Type out the data again. Keep every line exactly the same.
*** Information provided
Learned estimates of DFT results (not simulated directly):

Formula & Space group & Theory & Estimated band gap [eV] \\
\hline
Ba$_{9}$Ru$_{3}$O$_{2}$ & P$\bar{3}$m1, trigonal & ML-HSE06 hybrid DFT & 0.00 \\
******
▶ _Response_
Learned estimates of DFT results (not simulated directly):

Formula & Space group & Theory & Estimated band gap [eV] \\
\hline
Ba$_{9}$Ru$_{3}$O$_{2}$ & P$\bar{3}$m1, trigonal & ML-HSE06 hybrid DFT & 0.00 \\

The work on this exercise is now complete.